What you return should match the records below exactly.

───── Source data

Simulation summary

CuZn₂GaSe₄ (space group R3m, #160), +2% biaxial strain in the (0001) plane by DFT-PBEsol -> density of states within about 0.2 eV of the Fermi level 0.225 states/eV per atom, energy relative to the unstrained cell 6.605 meV/atom, mean in-plane stress, positive in tension 2.350 GPa
Zr₂WHfSi₄ (space group Pm, #6) by DFT-r2SCAN -> density of states within about 0.2 eV of the Fermi level 0.435 states/eV per atom
NiIr (space group R3̄m, #166) by DFT-PBE -> density of states within about 0.2 eV of the Fermi level 1.508 states/eV per atom, mean Fermi velocity 3.506 10⁵ m/s
Cr₂Te₃ (chromium(III) telluride) (space group R3̄, #148) by DFT-PBE -> density of states within about 0.2 eV of the Fermi level 0.290 states/eV per atom, spin polarisation near the Fermi level 82.14 %, largest spin moment on one atom 3.173 μB [experiment: Cr2Te3 (P-31c): ordered moment = 2.1 μB (for Cr, neutron diffraction)]
FePtNi6 (space group P4/mmm) by DFT-PBEsol -> density of states within about 0.2 eV of the Fermi level 1.252 states/eV per atom, spin polarisation near the Fermi level -62.50 %, largest spin moment on one atom 2.796 μB
breithauptite (nickel antimonide) (space group P6₃/mmc, #194) by DFT-PBE -> density of states within about 0.2 eV of the Fermi level 0.549 states/eV per atom, mean Fermi velocity 5.902 10⁵ m/s
Zr6CN3 (space group R3), +2.25% uniaxial strain along [0001] by DFT (LDA) -> density of states within about 0.2 eV of the Fermi level 0.633 states/eV per atom
Ge2SbGaTe5 (space group P3m1), -3% biaxial strain in the (0001) plane by rev-vdW-DF2 -> density of states within about 0.2 eV of the Fermi level 0.360 states/eV per atom, energy relative to the unstrained cell 12.17 meV/atom, mean in-plane stress, positive in tension -2.362 GPa
InGaBi2 (space group P3m1) by WC -> density of states within about 0.2 eV of the Fermi level 0.088 states/eV per atom
Ga₃Li (space group Pm3̄m, #221), -2.4% biaxial strain in the (111) plane, other dimensions held by DFT (LDA) -> density of states within about 0.2 eV of the Fermi level 0.308 states/eV per atom, energy relative to the unstrained cell 7.607 meV/atom, mean in-plane stress, positive in tension -3.511 GPa
RuWO₅ (space group I4mm, #107) by rSCAN -> density of states within about 0.2 eV of the Fermi level 0.362 states/eV per atom, spin polarisation near the Fermi level -39.43 %, largest spin moment on one atom 0.995 μB
cubic titanium carbide by AM05 -> density of states within about 0.2 eV of the Fermi level 0.151 states/eV per atom, mean Fermi velocity 5.637 10⁵ m/s, shear modulus (Hill average) 188.6 GPa, Young's modulus (Hill average) 457.9 GPa, elastic constant C11 559.3 GPa, elastic constant C12 120.8 GPa [experiment: shear modulus = 193.1 GPa, Young's modulus = 451 GPa (fcc), C11 = 512 GPa (single crystal), C12 = 113 GPa (NaCl structure)]
BaTi3O6 (space group P4/mmm) by DFT-PBE -> density of states within about 0.2 eV of the Fermi level 0.364 states/eV per atom, spin polarisation near the Fermi level 55.83 %, largest spin moment on one atom 1.465 μB
Ni₃CuIn₂ (space group P6̄m2, #187), at 12 GPa by WC -> density of states within about 0.2 eV of the Fermi level 0.483 states/eV per atom
RhAuPb₄ (space group I422, #97), +1.6% uniaxial strain along [110], other dimensions held by DFT-r2SCAN -> density of states within about 0.2 eV of the Fermi level 0.504 states/eV per atom
HfTa₂VSi₄ (space group Pmm2, #25) by DFT-PBE -> density of states within about 0.2 eV of the Fermi level 0.480 states/eV per atom
WZrS2Te2 (space group P-6m2) by optB88-vdW -> density of states within about 0.2 eV of the Fermi level 0.602 states/eV per atom, shear modulus (Hill average) 9.19 GPa, Young's modulus (Hill average) 25.71 GPa, elastic constant C11 79.11 GPa, elastic constant C12 72.38 GPa, elastic constant C13 15.24 GPa
CuSn₃O₄ (space group P4mm, #99), +1.6% biaxial strain in the (001) plane by DFT (LDA) -> density of states within about 0.2 eV of the Fermi level 0.234 states/eV per atom
Hf₂CN (space group R3̄m, #166), +1% biaxial strain in the (0001) plane by LDA+SOC -> density of states within about 0.2 eV of the Fermi level 0.231 states/eV per atom, mean Fermi velocity 8.771 10⁵ m/s
PdAuAl4 (space group R-3m), at 7.5 GPa by DFT-PBEsol -> density of states within about 0.2 eV of the Fermi level 0.328 states/eV per atom
HfZrN2 (space group P-6m2) by DFT-PBEsol -> density of states within about 0.2 eV of the Fermi level 0.759 states/eV per atom, mean Fermi velocity 3.105 10⁵ m/s
Cu2CoSn (space group Fm-3m) by DFT-r2SCAN (remark: doubtful: the run may have ended in a false, metastable or unconverged electronic or spin state) -> density of states within about 0.2 eV of the Fermi level 0.916 states/eV per atom, mean Fermi velocity 3.061 10⁵ m/s, spin polarisation near the Fermi level -69.71 %, largest spin moment on one atom 1.505 μB
VBC (space group P6̄m2, #187) by DFT (LDA) -> density of states within about 0.2 eV of the Fermi level 0.643 states/eV per atom, mean Fermi velocity 4.431 10⁵ m/s
Cu₂ZnSnO₄ (space group P4mm, #99), at 4 GPa by LDA+U -> density of states within about 0.2 eV of the Fermi level 0.329 states/eV per atom
Mn (manganese) (space group Im3̄m, #229), at 9 GPa by DFT-PBEsol -> density of states within about 0.2 eV of the Fermi level 1.948 states/eV per atom, mean Fermi velocity 3.106 10⁵ m/s, spin polarisation near the Fermi level 28.84 %, largest spin moment on one atom 0.543 μB [experiment: Mn (α, I-43m) at ambient pressure: ordered moment = 0.48 μB (for Mn, site III2, noncollinear antiferromagnetic state, Freeman-Watson form factor, neutron diffraction)]
CoNi (space group R-3m) by DFT (LDA) -> density of states within about 0.2 eV of the Fermi level 1.078 states/eV per atom, mean Fermi velocity 3.471 10⁵ m/s, spin polarisation near the Fermi level -71.19 %, largest spin moment on one atom 1.669 μB [experiment: CoNi (Fm-3m): ordered moment = 1.8 μB (for Co, neutron diffraction)]
Ca2CuO2Br2, sheet, +1.6% biaxial strain in its plane by DFT-PBEsol -> density of states within about 0.2 eV of the Fermi level 0.134 states/eV per atom, energy relative to the unstrained cell 5.873 meV/atom, mean in-plane stress, positive in tension 2.688 N/m
Ba2TiTaO6 (space group P4/mmm), +2% biaxial strain in the (001) plane by MS2 -> density of states within about 0.2 eV of the Fermi level 0.241 states/eV per atom
CdSnO₂ (space group P4/nmm, #129), at 1.5 GPa by DFT-PBE -> density of states within about 0.2 eV of the Fermi level 0.198 states/eV per atom
BaGd (space group Pm3̄m, #221) by DFT (LDA) (remark: doubtful) -> density of states within about 0.2 eV of the Fermi level 3.436 states/eV per atom, spin polarisation near the Fermi level -48.84 %
Fe₆Ga₂C (space group P4/mmm, #123), -2.4% biaxial strain in the (100) plane by DFT (LDA) -> density of states within about 0.2 eV of the Fermi level 0.861 states/eV per atom, spin polarisation near the Fermi level -51.08 %, largest spin moment on one atom 2.188 μB
MnPtIn (space group P63/mmc) by AM05 -> density of states within about 0.2 eV of the Fermi level 0.568 states/eV per atom, spin polarisation near the Fermi level -36.49 %, largest spin moment on one atom 3.832 μB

──────────

● **Expected output**
Simulation summary

CuZn₂GaSe₄ (space group R3m, #160), +2% biaxial strain in the (0001) plane by DFT-PBEsol -> density of states within about 0.2 eV of the Fermi level 0.225 states/eV per atom, energy relative to the unstrained cell 6.605 meV/atom, mean in-plane stress, positive in tension 2.350 GPa
Zr₂WHfSi₄ (space group Pm, #6) by DFT-r2SCAN -> density of states within about 0.2 eV of the Fermi level 0.435 states/eV per atom
NiIr (space group R3̄m, #166) by DFT-PBE -> density of states within about 0.2 eV of the Fermi level 1.508 states/eV per atom, mean Fermi velocity 3.506 10⁵ m/s
Cr₂Te₃ (chromium(III) telluride) (space group R3̄, #148) by DFT-PBE -> density of states within about 0.2 eV of the Fermi level 0.290 states/eV per atom, spin polarisation near the Fermi level 82.14 %, largest spin moment on one atom 3.173 μB [experiment: Cr2Te3 (P-31c): ordered moment = 2.1 μB (for Cr, neutron diffraction)]
FePtNi6 (space group P4/mmm) by DFT-PBEsol -> density of states within about 0.2 eV of the Fermi level 1.252 states/eV per atom, spin polarisation near the Fermi level -62.50 %, largest spin moment on one atom 2.796 μB
breithauptite (nickel antimonide) (space group P6₃/mmc, #194) by DFT-PBE -> density of states within about 0.2 eV of the Fermi level 0.549 states/eV per atom, mean Fermi velocity 5.902 10⁵ m/s
Zr6CN3 (space group R3), +2.25% uniaxial strain along [0001] by DFT (LDA) -> density of states within about 0.2 eV of the Fermi level 0.633 states/eV per atom
Ge2SbGaTe5 (space group P3m1), -3% biaxial strain in the (0001) plane by rev-vdW-DF2 -> density of states within about 0.2 eV of the Fermi level 0.360 states/eV per atom, energy relative to the unstrained cell 12.17 meV/atom, mean in-plane stress, positive in tension -2.362 GPa
InGaBi2 (space group P3m1) by WC -> density of states within about 0.2 eV of the Fermi level 0.088 states/eV per atom
Ga₃Li (space group Pm3̄m, #221), -2.4% biaxial strain in the (111) plane, other dimensions held by DFT (LDA) -> density of states within about 0.2 eV of the Fermi level 0.308 states/eV per atom, energy relative to the unstrained cell 7.607 meV/atom, mean in-plane stress, positive in tension -3.511 GPa
RuWO₅ (space group I4mm, #107) by rSCAN -> density of states within about 0.2 eV of the Fermi level 0.362 states/eV per atom, spin polarisation near the Fermi level -39.43 %, largest spin moment on one atom 0.995 μB
cubic titanium carbide by AM05 -> density of states within about 0.2 eV of the Fermi level 0.151 states/eV per atom, mean Fermi velocity 5.637 10⁵ m/s, shear modulus (Hill average) 188.6 GPa, Young's modulus (Hill average) 457.9 GPa, elastic constant C11 559.3 GPa, elastic constant C12 120.8 GPa [experiment: shear modulus = 193.1 GPa, Young's modulus = 451 GPa (fcc), C11 = 512 GPa (single crystal), C12 = 113 GPa (NaCl structure)]
BaTi3O6 (space group P4/mmm) by DFT-PBE -> density of states within about 0.2 eV of the Fermi level 0.364 states/eV per atom, spin polarisation near the Fermi level 55.83 %, largest spin moment on one atom 1.465 μB
Ni₃CuIn₂ (space group P6̄m2, #187), at 12 GPa by WC -> density of states within about 0.2 eV of the Fermi level 0.483 states/eV per atom
RhAuPb₄ (space group I422, #97), +1.6% uniaxial strain along [110], other dimensions held by DFT-r2SCAN -> density of states within about 0.2 eV of the Fermi level 0.504 states/eV per atom
HfTa₂VSi₄ (space group Pmm2, #25) by DFT-PBE -> density of states within about 0.2 eV of the Fermi level 0.480 states/eV per atom
WZrS2Te2 (space group P-6m2) by optB88-vdW -> density of states within about 0.2 eV of the Fermi level 0.602 states/eV per atom, shear modulus (Hill average) 9.19 GPa, Young's modulus (Hill average) 25.71 GPa, elastic constant C11 79.11 GPa, elastic constant C12 72.38 GPa, elastic constant C13 15.24 GPa
CuSn₃O₄ (space group P4mm, #99), +1.6% biaxial strain in the (001) plane by DFT (LDA) -> density of states within about 0.2 eV of the Fermi level 0.234 states/eV per atom
Hf₂CN (space group R3̄m, #166), +1% biaxial strain in the (0001) plane by LDA+SOC -> density of states within about 0.2 eV of the Fermi level 0.231 states/eV per atom, mean Fermi velocity 8.771 10⁵ m/s
PdAuAl4 (space group R-3m), at 7.5 GPa by DFT-PBEsol -> density of states within about 0.2 eV of the Fermi level 0.328 states/eV per atom
HfZrN2 (space group P-6m2) by DFT-PBEsol -> density of states within about 0.2 eV of the Fermi level 0.759 states/eV per atom, mean Fermi velocity 3.105 10⁵ m/s
Cu2CoSn (space group Fm-3m) by DFT-r2SCAN (remark: doubtful: the run may have ended in a false, metastable or unconverged electronic or spin state) -> density of states within about 0.2 eV of the Fermi level 0.916 states/eV per atom, mean Fermi velocity 3.061 10⁵ m/s, spin polarisation near the Fermi level -69.71 %, largest spin moment on one atom 1.505 μB
VBC (space group P6̄m2, #187) by DFT (LDA) -> density of states within about 0.2 eV of the Fermi level 0.643 states/eV per atom, mean Fermi velocity 4.431 10⁵ m/s
Cu₂ZnSnO₄ (space group P4mm, #99), at 4 GPa by LDA+U -> density of states within about 0.2 eV of the Fermi level 0.329 states/eV per atom
Mn (manganese) (space group Im3̄m, #229), at 9 GPa by DFT-PBEsol -> density of states within about 0.2 eV of the Fermi level 1.948 states/eV per atom, mean Fermi velocity 3.106 10⁵ m/s, spin polarisation near the Fermi level 28.84 %, largest spin moment on one atom 0.543 μB [experiment: Mn (α, I-43m) at ambient pressure: ordered moment = 0.48 μB (for Mn, site III2, noncollinear antiferromagnetic state, Freeman-Watson form factor, neutron diffraction)]
CoNi (space group R-3m) by DFT (LDA) -> density of states within about 0.2 eV of the Fermi level 1.078 states/eV per atom, mean Fermi velocity 3.471 10⁵ m/s, spin polarisation near the Fermi level -71.19 %, largest spin moment on one atom 1.669 μB [experiment: CoNi (Fm-3m): ordered moment = 1.8 μB (for Co, neutron diffraction)]
Ca2CuO2Br2, sheet, +1.6% biaxial strain in its plane by DFT-PBEsol -> density of states within about 0.2 eV of the Fermi level 0.134 states/eV per atom, energy relative to the unstrained cell 5.873 meV/atom, mean in-plane stress, positive in tension 2.688 N/m
Ba2TiTaO6 (space group P4/mmm), +2% biaxial strain in the (001) plane by MS2 -> density of states within about 0.2 eV of the Fermi level 0.241 states/eV per atom
CdSnO₂ (space group P4/nmm, #129), at 1.5 GPa by DFT-PBE -> density of states within about 0.2 eV of the Fermi level 0.198 states/eV per atom
BaGd (space group Pm3̄m, #221) by DFT (LDA) (remark: doubtful) -> density of states within about 0.2 eV of the Fermi level 3.436 states/eV per atom, spin polarisation near the Fermi level -48.84 %
Fe₆Ga₂C (space group P4/mmm, #123), -2.4% biaxial strain in the (100) plane by DFT (LDA) -> density of states within about 0.2 eV of the Fermi level 0.861 states/eV per atom, spin polarisation near the Fermi level -51.08 %, largest spin moment on one atom 2.188 μB
MnPtIn (space group P63/mmc) by AM05 -> density of states within about 0.2 eV of the Fermi level 0.568 states/eV per atom, spin polarisation near the Fermi level -36.49 %, largest spin moment on one atom 3.832 μB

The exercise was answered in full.